■ **What is expected**
Reproduce, without any change, the span of lines from the opening of the records below to the line containing "We ran DFT (r2SCAN) on AgHfSc₂N", inclusive.
━━━━━ Data to examine ━━━━━
First-principles data

We ran DFT (r2SCAN) on AgHfSc₂N (space group P4/mmm) and found that its density of states at the Fermi level with spin-orbit coupling is 0.63 per eV per atom.

We ran r²SCAN+rVV10 on Bi₆In₂Ba₅ (space group Pbam) and found that its density of states at the Fermi level with spin-orbit coupling is 0.07 per eV per atom.

We ran DFT (r2SCAN) on AlPt₈La₃ (space group R3m) and found that its density of states at the Fermi level with spin-orbit coupling is 0.54 per eV per atom and its cohesive energy Ec including the spin-orbit interaction is 5.69 eV/atom.

We ran DFT (r2SCAN) on In₄Ti₅Hf (space group P4/mmm) and found that its density of states at the Fermi level with spin-orbit coupling is 0.50 per eV per atom.

We ran DFT (r2SCAN) on Sn₃AlZr₅ (space group P6₃/mcm) and found that its density of states at the Fermi level with spin-orbit coupling is 0.64 per eV per atom.

When ZnCuHf (space group Immm) is calculated with DFT (r2SCAN), the density of states at the Fermi level with spin-orbit coupling is 0.71 per eV per atom and the cohesive energy Ec including the spin-orbit interaction is 3.98 eV/atom.

When YCa₂Te₃ (space group Immm) is calculated with r²SCAN+rVV10, the density of states at the Fermi level with spin-orbit coupling is 0.35 per eV per atom.

We ran DFT (r2SCAN) on SnPd₆La₂B (space group R3̄m) and found that its density of states at the Fermi level with spin-orbit coupling is 0.68 per eV per atom.

When Ga₂Pt₃Mg₃ (space group P6₃/mcm) is calculated with DFT (r2SCAN), the density of states at the Fermi level with spin-orbit coupling is 0.31 per eV per atom.

When Sn₂Rh₄Mg (space group R3̄m) is calculated with DFT (r2SCAN), the density of states at the Fermi level with spin-orbit coupling is 0.37 per eV per atom.

When Bi₂Au₄Ba (space group I4/mmm) is calculated with r²SCAN+rVV10, the density of states at the Fermi level with spin-orbit coupling is 0.35 per eV per atom.

We ran DFT (r2SCAN) on MgNbPtCu (space group F-43m) and found that its density of states at the Fermi level with spin-orbit coupling is 0.23 per eV per atom and its cohesive energy Ec including the spin-orbit interaction is 4.66 eV/atom.

When Y2IrSb (space group Amm2) is calculated with DFT (r2SCAN), the density of states at the Fermi level with spin-orbit coupling is 0.38 per eV per atom.

When SbAs₃ (space group Pmmn) is calculated with DFT (r2SCAN), the density of states at the Fermi level with spin-orbit coupling is 0.07 per eV per atom.

We ran DFT (r2SCAN) on InPtNi₂ (space group P4/mmm) and found that its density of states at the Fermi level with spin-orbit coupling is 0.59 per eV per atom.

We ran DFT (r2SCAN) on PtFe₃ (space group Pm3̄n) and found that its density of states at the Fermi level with spin-orbit coupling is 0.48 per eV per atom and its cohesive energy Ec including the spin-orbit interaction is 4.95 eV/atom.

We ran DFT (r2SCAN) on Er3Pt4 (space group R-3) and found that its density of states at the Fermi level with spin-orbit coupling is 0.35 per eV per atom.

We ran DFT (r2SCAN) on Zr3Ru2IrGa3 (space group P-62m) and found that its density of states at the Fermi level with spin-orbit coupling is 0.59 per eV per atom.

We ran DFT (r2SCAN) on Rh₁₂Hf₃Sc (space group P4/mmm) and found that its density of states at the Fermi level with spin-orbit coupling is 0.87 per eV per atom and its cohesive energy Ec including the spin-orbit interaction is 6.06 eV/atom.

We ran r²SCAN+rVV10 on SnAsN (space group P2₁/c) and found that its density of states at the Fermi level with spin-orbit coupling is 0.17 per eV per atom.

When U₂Tl₃NaTe₆ (space group C2/m) is calculated with r²SCAN+rVV10, the density of states at the Fermi level with spin-orbit coupling is 0.18 per eV per atom.

When Hf2NiGeSi (space group C2/m) is calculated with DFT (r2SCAN), the density of states at the Fermi level with spin-orbit coupling is 0.55 per eV per atom.

We ran DFT (r2SCAN) on TaFe₂Si (space group Cmcm) and found that its density of states at the Fermi level with spin-orbit coupling is 0.63 per eV per atom and its cohesive energy Ec including the spin-orbit interaction is 5.66 eV/atom.

We ran DFT (r2SCAN) on SnAu₂Tb₂ (space group P4/mbm) and found that its density of states at the Fermi level with spin-orbit coupling is 0.38 per eV per atom.

We ran DFT (r2SCAN) on Sr2Au5Al3 (space group Ibam) and found that its density of states at the Fermi level with spin-orbit coupling is 0.39 per eV per atom.

We ran DFT (r2SCAN) on Sn₄Ag₃PtBa₂ (space group P4̄m2) and found that its density of states at the Fermi level with spin-orbit coupling is 0.49 per eV per atom.

When InTiHf₂N (space group P4/mmm) is calculated with DFT (r2SCAN), the density of states at the Fermi level with spin-orbit coupling is 0.32 per eV per atom.

We ran DFT (r2SCAN) on Zn₈Au₂Ir (space group Immm) and found that its density of states at the Fermi level with spin-orbit coupling is 0.26 per eV per atom.

When In₂PtY (space group Cmcm) is calculated with DFT (r2SCAN), the density of states at the Fermi level with spin-orbit coupling is 0.38 per eV per atom.

When Zn₃AuNi (space group P2₁/m) is calculated with DFT (r2SCAN), the density of states at the Fermi level with spin-orbit coupling is 0.29 per eV per atom.

When Pt₃Ni (space group Pmm2) is calculated with DFT (r2SCAN), the density of states at the Fermi level with spin-orbit coupling is 1.06 per eV per atom and the cohesive energy Ec including the spin-orbit interaction is 5.00 eV/atom.

When MnCr₄Ta₅ (space group P4/mmm) is calculated with DFT (r2SCAN), the density of states at the Fermi level with spin-orbit coupling is 0.64 per eV per atom and the cohesive energy Ec including the spin-orbit interaction is 5.45 eV/atom.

When single copper atom on free-standing graphene with a divacancy whose 4 rim carbons each carry one H is calculated with rev-vdW-DF2 on r2SCAN+rVV10 geometries (remark: not checked against measurements), the out-of-plane migration barrier through the layer from the landing site is 0.96 eV.
We ran hybrid DFT (HSE06) on a Hf-for-Al substitution in monoclinic GaAl$_{7}$N$_{8}$ (Cm) (atomically ordered alloy, substitution at the 4b Wyckoff site, 4 neighbouring N atoms, average site–N distance 1.89 Å) (remark: a lower state may be missing; this method missed its lab check on levels) and found that its zero-phonon energy for hole capture at a centre of charge 0 is 4.75 eV, its lattice reorganization energy λ (h⁺ capture, initial q = 0) is 1.06 eV, its average phonon energy for hole capture in charge state 0 is 73 meV, its Huang–Rhys factor S (lower bound, hole capture, q = 0) is 14.7, its classical hole capture barrier from the configuration coordinate diagram (initial charge 0) is 3.19 eV and its E$_{em}$ (radiative h⁺ capture, initial charge 0) is 3.69 eV.
We ran B2GP-PLYP-D3(BJ)//ωB97X-D3(BJ) on the removal of one oxygen atom from an isolated HNCO molecule to leave HNC (parent molecule: isocyanic acid) (remark: not checked against measurements) and found that its energy required to break the bond at T = 0 K is 5.78 eV.
We ran transition-state theory on rev-vdW-DF2//r2SCAN+rVV10 on the reaction [C5H7O2]* + Ru(tmm)(CO)3 → [C5H7O2]Ru(tmm)(CO)2* + CO (Ru(tmm)(CO)3 = tricarbonyl(trimethylenemethane)ruthenium) at a full inhibitor layer of acetylacetone (enol) (bound by Hacac → C5H7O2* + ½ H2; 3.3 per nm²), less one molecule per cell, on clean molybdenum (110) surface (1.54 nm² surface unit cell, gas-phase pressure of 10 Pa) (remark: not checked against measurements; from a constrained structure, not a true saddle; the constraint may raise the top; with estimated vibrations) and found that its log10 of the net rate per site in s⁻¹ at 150 °C, for this reaction in the absence of competing ones is -10.8, its log10 of the net rate per site in s⁻¹ at 250 °C, for this reaction in the absence of competing ones is -9.3 and its log10 of the net rate per site in s⁻¹ at 350 °C, for this reaction in the absence of competing ones is -8.3.
When an isolated pair of neutral Ni and W atoms (lowest electronic state found, relative to the separate atoms) is calculated with scalar-relativistic Hartree-Fock (remark: not checked against measurements; lacks spin-orbit coupling, which matters here), the interaction energy at a separation of 1 Å is 140.2 eV, the interaction energy at a separation of 1.1 Å is 86.10 eV, the interaction energy at a separation of 1.2 Å is 54.13 eV, the interaction energy at a separation of 1.3 Å is 35.21 eV, the interaction energy at a separation of 1.4 Å is 24.00 eV and the interaction energy at a separation of 1.5 Å is 17.20 eV.
When La-substituted BaTiO$_{3}$ perovskite (2 La replacing Ba, 1 Ba vacancy, 8-f.u. cell) (minimum-energy configuration among those sampled, fully optimized, Cm symmetry, a ≤ b ≤ c in pseudocubic notation) is calculated with r2SCAN+rVV10 (remark: not checked against measurements; functionals disagree on how polar it is; includes local shifts around the defects), the avg. Ti polar shift ∥ a is 0.056 Å, the b component of the average Ti polar displacement is 0.076 Å and the average Ti polar off-centering along c is 0.076 Å.
When TiI3 adspecies on the Si termination of C54 TiSi2(111) is calculated with r2SCAN+rVV10//rev-vdW-DF2 (remark: the same calculation in rev-vdW-DF2 missed its lab check on binding energies), the harmonic ΔG$_{ads}$ at 200 °C, 10 Pa is -1.38 eV, the harmonic ΔG$_{ads}$ at 300 °C, 10 Pa is -1.10 eV and the harmonic ΔG$_{ads}$ at 400 °C, 10 Pa is -0.83 eV.
We ran HSE06 (partly with r2SCAN force constants) + T-matrix and Boltzmann transport on interstitial Cu in 3C-SiC (F-43m) (charge +1, no free-carrier scattering, 1e20 defects/cm³) (remark: the same calculation in r2SCAN missed its lab check on dopants that give free carriers; the defect's scattering is probably a little low; may not be converged in the phonon mesh) and found that its 300 K lattice thermal conductivity with phonon MFPs boundary-limited to 20 nm is 31.1 W/(m K), its 300 K lattice thermal conductivity with phonon MFPs boundary-limited to 100 nm is 68.9 W/(m K) and its 300 K lattice thermal conductivity with phonon MFPs boundary-limited to 1000 nm is 113 W/(m K).
When the reaction Co(CH2CHCH2)(CO)3(g) + 2 SiH3N(CH3)2(g) → CoSi2(s) + 2 CH3NCH2(g) + 3/2 C2H2(g) + 3 CO(g) + 5 H2(g) is calculated with r2SCAN+rVV10//rev-vdW-DF2 (remark: this method missed its lab check, putting depositions too far uphill), the reaction energy without zero-point or thermal corrections is 7.80 eV, the ΔG at 200 °C with each gas at 1 bar is 1.54 eV, the ΔG at 300 °C with each gas at 1 bar is 0.44 eV and the ΔG at 400 °C with each gas at 1 bar is -0.67 eV.
When Mg-doped monoclinic HfO$_{2}$ (P21/c) with Mg on 6.25% of cation sites and charge-compensating vacancies on 3.12% of O sites (in-plane lattice fixed to the polar phase's (001) plane at 0% biaxial strain, most stable orientation of this phase, one Hf$_{30}$Mg$_{2}$O$_{62}$ special quasirandom structure) is calculated with r2SCAN+rVV10 (remark: not checked against measurements), the mean static dielectric constant at fixed strain is 16.5, the ε$_{⊥}$ at constant strain (long axis ∥ film normal, twofold axis in the film plane) is 14.4, the tr(ε$_{∞}$)/3 is 4.46, the smallest principal component of the clamped static dielectric tensor is 14.2, the intermediate principal static κ at fixed strain is 17.5 and the maximum principal value of the clamped static dielectric tensor (constant strain) is 17.7.
When the gas-phase reaction CH3CHCHN(CH3)CH3 → HN(CH3)2 + CH3CCH is calculated with rev-vdW-DF2//PBE0-D3(BJ) (remark: not checked against measurements), the molar reaction enthalpy at 298 K is 156.3 kJ mol⁻¹.
We ran PBE0-D3(BJ)/SMD//B3LYP-D4 on the aqueous reaction SiF$_{2}$NH(SiH$_{2}$NH)$_{2}$ (ring cluster model of silicon nitride) + H$_{3}$O⁺ with acid hydrolysis of the Si–N bond at SiF$_{2}$-NH (1 M etchant, 3 more waters treated explicitly, associative channel) (remark: this method missed its lab check) and found that its ΔG(separated reactants → reactant complex) at 25 °C is 32.6 kJ mol⁻¹, its G(TS1) − G(separated reactants) for Si–O formation at 25 °C is 63.9 kJ mol⁻¹, its relative Gibbs energy of intermediate 1 (adduct, 25 °C, separated reactants = 0) is 48.1 kJ mol⁻¹, its second-intermediate free energy referenced to the free reactants (adduct, 25 °C) is 47.7 kJ mol⁻¹, its free energy of the third transition state (2 hydrogen transfers) relative to the isolated reactants at 25 °C is 54.6 kJ mol⁻¹ and its G(INT3, adduct) − G(separated reactants) at 25 °C is 17.1 kJ mol⁻¹.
━━━━━
■ **Task solution**
First-principles data

We ran DFT (r2SCAN) on AgHfSc₂N (space group P4/mmm) and found that its density of states at the Fermi level with spin-orbit coupling is 0.63 per eV per atom.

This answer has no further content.